The problem —
Return the data below exactly, stopping after the line with "ML-r2SCAN meta-GGA run on Zn11Ga3Ge4Pt6W2".

Task input —
GaSbO4 in P2/m, #10 by ML-r²SCAN+rVV10 → directionally averaged lattice thermal conductivity κ_l at 300 K for a monoisotopic composition (Peierls–Boltzmann equation, r2SCAN) 24.6 W m⁻¹ K⁻¹
Pmc2_1 ScAlN2(110) [wurtzite (10-10)]/R-3c LaAlO3(01-12) junction by ML-r²SCAN+rVV10 with HSE06 band edges → valence band offset (ScAlN2 relative to LaAlO3) 1.01 eV
NbCo2Ga on InAlAs2(001) by ML-r²SCAN with HSE06 band edges (remark: this method failed a lab check) → E_c − E_F at the interface 0.47 eV
Mn in P4_132, #213, scandium dissolved at low concentration by ML-r2SCAN → solution energy referenced to the solute's elemental chemical potential 0.10 eV
Ag2Sc3SbTe4 in R-3m, #166 by ML-r²SCAN+rVV10, quasi-harmonic to first order → direction-averaged linear expansion coefficient α_L(300 K) computed with the r2SCAN functional 17.2 ppm/°C
barium neodymium zinc oxide BaNd2ZnO5 in I4/mcm, #140 by ML-HSE06 (remark: 4f levels left out) → predicted bandgap 4.66 eV
SiTiYOxNy glass (Si:Ti:Y = 87:10:3, O:N = 69:31) by ML-r2SCAN (remark: a learned potential made the glass) → predicted electronic gap counting tail states 2.10 eV
Ba2B14Pb7S31 in Pmm2, #25 by ML-r²SCAN+rVV10 (remark: without LO-TO splitting) → highest phonon wavenumber at q = 0 (without LO–TO splitting) 943 cm^-1
intermetallic Zr3NbCo8 in R3m, #160, (0001)-oriented surface by ML-r2SCAN → work function Φ 3.69 eV
PdIn/ZnTe(001) by ML-r2SCAN → specific interfacial energy 0.77 J/m2
Lu3Si5 on AlN(000-1) by ML-r²SCAN with HSE06 band edges (remark: this method failed a lab check) → E_c − E_F at the interface 1.79 eV
potassium thallium telluride KTlTe2 in P2/m, #10 by ML-r²SCANh → low-frequency dielectric constant 15.3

Properties predicted by machine learning for known or invented materials (not calculations)

ML-r2SCAN+rVV10 run on K2NaYCl6 (P21/c) finished: estimated bandgap = 5.90 eV
ML-r2SCAN+rVV10 run on NiFrPS4 (I-4) finished: estimated bandgap = 1.09 eV
ML-r2SCAN meta-GGA run on Zn11Ga3Ge4Pt6W2 (#123) finished: estimated bandgap = 0.00 eV
ML-r2SCAN meta-GGA run on gallium tungsten sulfide (Ga8W7S22) (#174) finished: estimated bandgap = 1.45 eV
ML-r2SCAN meta-GGA run on CaMn2Sn9 (P42/mmc) finished: estimated bandgap = 0.00 eV
ML-r2SCAN+rVV10 run on C10H18AgN3O6 (I-42m) finished: estimated bandgap = 3.87 eV
ML-r2SCAN meta-GGA run on Sr2As2S5 (#29) finished: estimated bandgap = 1.45 eV
ML-r2SCAN meta-GGA run on niobium aluminum lead selenide (Nb3Al10Pb3Se19) (#115) finished: estimated bandgap = 0.03 eV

* hexagonal Hf3Rh2MgIn3 (space group P-62m): ML-DFT (r2SCAN) Fermi-surface rms average of vF 5.0 ×10⁵ m/s
* CaPdAl3 (space group I4mm): ML-DFT (r2SCAN) Fermi-surface rms average of vF 8 ×10⁵ m/s
* rhombohedral Cu3Sc8SnTe16 (space group R3m): ML-DFT (r2SCAN) Fermi-surface rms average of vF 3.5 ×10⁵ m/s
* Sc2Pt5Ge (space group Cmcm): ML-DFT (r2SCAN) Fermi-surface rms average of vF 4.2 ×10⁵ m/s
* hexagonal ScZnPt4PbAu (space group P63mc): ML-DFT (r2SCAN) Fermi-surface rms average of vF 5.6 ×10⁵ m/s
* VMo5Sn2 (space group P-4m2): ML-DFT (r2SCAN) Fermi-surface rms average of vF 4.3 ×10⁵ m/s
* monoclinic Sr4Zn6Sn4Ir3Au2 (space group Pm): ML-DFT (r2SCAN) Fermi-surface rms average of vF 4.8 ×10⁵ m/s
* tetragonal ScMgGaPd2 (space group I-4m2): ML-DFT (r2SCAN) Fermi-surface rms average of vF 6.1 ×10⁵ m/s
* YbGa4Si4Sb (space group R-3m): ML-DFT (r2SCAN) Fermi-surface rms average of vF 4.3 ×10⁵ m/s
* monoclinic Ti4Ta2Mg (space group C2/m): ML-DFT (r2SCAN) Fermi-surface rms average of vF 2.3 ×10⁵ m/s
* tetragonal Fe2CoNi (space group P4/mmm): ML-DFT (r2SCAN) Fermi-surface rms average of vF 5.4 ×10⁵ m/s
* monoclinic La7BIr4 (space group C2/m): ML-DFT (r2SCAN) Fermi-surface rms average of vF 2.9 ×10⁵ m/s
* orthorhombic Rb2BiTe (space group Cmcm): ML-r2SCAN+rVV10 Fermi-surface rms average of vF 6.5 ×10⁵ m/s
* tetragonal Sc4Pt3 (space group I4/mmm): ML-DFT (r2SCAN) Fermi-surface rms average of vF 5.0 ×10⁵ m/s
* Ti6CuP4 (space group Cmcm): ML-DFT (r2SCAN) Fermi-surface rms average of vF 2.4 ×10⁵ m/s
* cubic ZnHfNi2 (space group Fm-3m): ML-DFT (r2SCAN) Fermi-surface rms average of vF 5.1 ×10⁵ m/s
| crystal | symmetry | functional | highest plasma frequency [eV] |
|---|---|---|---|
| Zr₃AsPd₃S₅ | No. 115 | ML-r²SCAN+rVV10 | 3.12 |
| PSr2Ni2 | I-42d | ML-r²SCAN | 3.72 |
| Ba₂ZrTaTi₁₂O₂₉ | No. 12 | ML-r²SCAN | 1.25 |
| Ni₇Sn₂Ru₄Pt₇ | No. 164 | ML-r²SCAN | 4.11 |
| Y₄Mn₆CrSe₅ | No. 189 | ML-r²SCAN | 1.97 |
| Mn₂FeBa₉ | No. 123 | ML-r²SCAN | 1.56 |
| CaPtSnP₂ | No. 119 | ML-r²SCAN | 3.28 |
| Sr₃Sn₉BiPd₂ | No. 59 | ML-r²SCAN | 4.08 |
| ScNb2Al | P4/mmm | ML-r²SCAN | 3.91 |
| Hf₂IrPtIn₄ | No. 38 | ML-r²SCAN | 3.87 |
| Sc₂InCu | No. 123 | ML-r²SCAN | 4.28 |
| Sr₄Mg₃Zn | No. 123 | ML-r²SCAN | 4.35 |
| VCr₃Al₂ | No. 99 | ML-r²SCAN | 3.39 |
| PbPdCuAu | No. 119 | ML-r²SCAN | 6.31 |
| Mg3AgAl12 | P4/mmm | ML-r²SCAN | 8.94 |
| Y₃Ta₇Bi₃S₇ | No. 65 | ML-r²SCAN | 3.34 |
| CrPd₆Sn | No. 123 | ML-r²SCAN | 3.48 |
| Er2NiIr | P21/m | ML-r²SCAN | 4.24 |
| V₅Mo₄Au | No. 123 | ML-r²SCAN | 4.58 |
| Y₂PdSn₆ | No. 65 | ML-r²SCAN | 5.43 |
| Hf₃PtCl | No. 63 | ML-r²SCAN | 3.82 |
| Mg₄ZnGa₃ | No. 47 | ML-r²SCAN | 9.26 |
| CrCoGa | No. 8 | ML-r²SCAN | 2.99 |
| Sc₂CO | No. 166 | ML-r²SCAN | 0.81 |
| Th2TaIn3Pd4 | P-4m2 | ML-r²SCAN | 3.64 |
| La₃Y₃Cu₄Rh₁₄ | No. 139 | ML-r²SCAN | 3.41 |
| La₂GeS | No. 166 | ML-r²SCAN+rVV10 | 1.70 |
| SrHfMgInCo₄ | No. 166 | ML-r²SCAN | 2.76 |
| Sr2Au3AlSn4 | P-4m2 | ML-r²SCAN | 5.04 |
| Sr₂Ta₂CuNi₇Pt₃ | No. 12 | ML-r²SCAN | 2.99 |
| La₂SiTe | No. 59 | ML-r²SCAN+rVV10 | 1.06 |
| CaRuIrAs₂ | No. 119 | ML-r²SCAN | 4.30 |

Answer box —
GaSbO4 in P2/m, #10 by ML-r²SCAN+rVV10 → directionally averaged lattice thermal conductivity κ_l at 300 K for a monoisotopic composition (Peierls–Boltzmann equation, r2SCAN) 24.6 W m⁻¹ K⁻¹
Pmc2_1 ScAlN2(110) [wurtzite (10-10)]/R-3c LaAlO3(01-12) junction by ML-r²SCAN+rVV10 with HSE06 band edges → valence band offset (ScAlN2 relative to LaAlO3) 1.01 eV
NbCo2Ga on InAlAs2(001) by ML-r²SCAN with HSE06 band edges (remark: this method failed a lab check) → E_c − E_F at the interface 0.47 eV
Mn in P4_132, #213, scandium dissolved at low concentration by ML-r2SCAN → solution energy referenced to the solute's elemental chemical potential 0.10 eV
Ag2Sc3SbTe4 in R-3m, #166 by ML-r²SCAN+rVV10, quasi-harmonic to first order → direction-averaged linear expansion coefficient α_L(300 K) computed with the r2SCAN functional 17.2 ppm/°C
barium neodymium zinc oxide BaNd2ZnO5 in I4/mcm, #140 by ML-HSE06 (remark: 4f levels left out) → predicted bandgap 4.66 eV
SiTiYOxNy glass (Si:Ti:Y = 87:10:3, O:N = 69:31) by ML-r2SCAN (remark: a learned potential made the glass) → predicted electronic gap counting tail states 2.10 eV
Ba2B14Pb7S31 in Pmm2, #25 by ML-r²SCAN+rVV10 (remark: without LO-TO splitting) → highest phonon wavenumber at q = 0 (without LO–TO splitting) 943 cm^-1
intermetallic Zr3NbCo8 in R3m, #160, (0001)-oriented surface by ML-r2SCAN → work function Φ 3.69 eV
PdIn/ZnTe(001) by ML-r2SCAN → specific interfacial energy 0.77 J/m2
Lu3Si5 on AlN(000-1) by ML-r²SCAN with HSE06 band edges (remark: this method failed a lab check) → E_c − E_F at the interface 1.79 eV
potassium thallium telluride KTlTe2 in P2/m, #10 by ML-r²SCANh → low-frequency dielectric constant 15.3

Properties predicted by machine learning for known or invented materials (not calculations)

ML-r2SCAN+rVV10 run on K2NaYCl6 (P21/c) finished: estimated bandgap = 5.90 eV
ML-r2SCAN+rVV10 run on NiFrPS4 (I-4) finished: estimated bandgap = 1.09 eV
ML-r2SCAN meta-GGA run on Zn11Ga3Ge4Pt6W2 (#123) finished: estimated bandgap = 0.00 eV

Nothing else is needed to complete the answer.